● The problem
Each of the entries beneath this task should be written out exactly.

● Source material
{"formula": "amorphous SiO2/HfO2 gate stack with 10.9×10¹⁴ cations/cm² in its TlO_x dipole layer", "xc": "ML-DFT (r2SCAN)", "remark": "a learned potential made the glass; this method failed a lab check; the HfO2 is largely crystalline", "ΔVt [V]": -1.157}
{"formula": "(La,Pa)Ox-inserted amorphous SiO2/HfO2 (inserted cations: 50% La, 50% Pa)", "xc": "ML-DFT (r2SCAN)", "remark": "a learned potential made the glass; this method failed a lab check; the HfO2 is largely crystalline", "ΔVt [V]": -0.347}
{"formula": "amorphous SiO2/HfO2 with an oxide layer of 75% Pr and 25% Gd", "xc": "ML-DFT (r2SCAN)", "remark": "a learned potential made the glass; this method failed a lab check; the HfO2 is largely crystalline", "ΔVt [V]": -0.584}
{"formula": "amorphous SiO2/HfO2 with an oxide layer of 75% Sc and 25% Lu", "xc": "ML-DFT (r2SCAN)", "remark": "a learned potential made the glass; this method failed a lab check; the HfO2 is largely crystalline", "ΔVt [V]": -0.145}
{"formula": "amorphous SiO2/HfO2 with an oxide layer of 50% Ag and 50% In, at 10.9×10¹⁴ cations/cm²", "xc": "ML-DFT (r2SCAN)", "remark": "a learned potential made the glass; this method failed a lab check; the HfO2 is largely crystalline", "ΔVt [V]": -0.675}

● Output for this exercise
{"formula": "amorphous SiO2/HfO2 gate stack with 10.9×10¹⁴ cations/cm² in its TlO_x dipole layer", "xc": "ML-DFT (r2SCAN)", "remark": "a learned potential made the glass; this method failed a lab check; the HfO2 is largely crystalline", "ΔVt [V]": -1.157}
{"formula": "(La,Pa)Ox-inserted amorphous SiO2/HfO2 (inserted cations: 50% La, 50% Pa)", "xc": "ML-DFT (r2SCAN)", "remark": "a learned potential made the glass; this method failed a lab check; the HfO2 is largely crystalline", "ΔVt [V]": -0.347}
{"formula": "amorphous SiO2/HfO2 with an oxide layer of 75% Pr and 25% Gd", "xc": "ML-DFT (r2SCAN)", "remark": "a learned potential made the glass; this method failed a lab check; the HfO2 is largely crystalline", "ΔVt [V]": -0.584}
{"formula": "amorphous SiO2/HfO2 with an oxide layer of 75% Sc and 25% Lu", "xc": "ML-DFT (r2SCAN)", "remark": "a learned potential made the glass; this method failed a lab check; the HfO2 is largely crystalline", "ΔVt [V]": -0.145}
{"formula": "amorphous SiO2/HfO2 with an oxide layer of 50% Ag and 50% In, at 10.9×10¹⁴ cations/cm²", "xc": "ML-DFT (r2SCAN)", "remark": "a learned potential made the glass; this method failed a lab check; the HfO2 is largely crystalline", "ΔVt [V]": -0.675}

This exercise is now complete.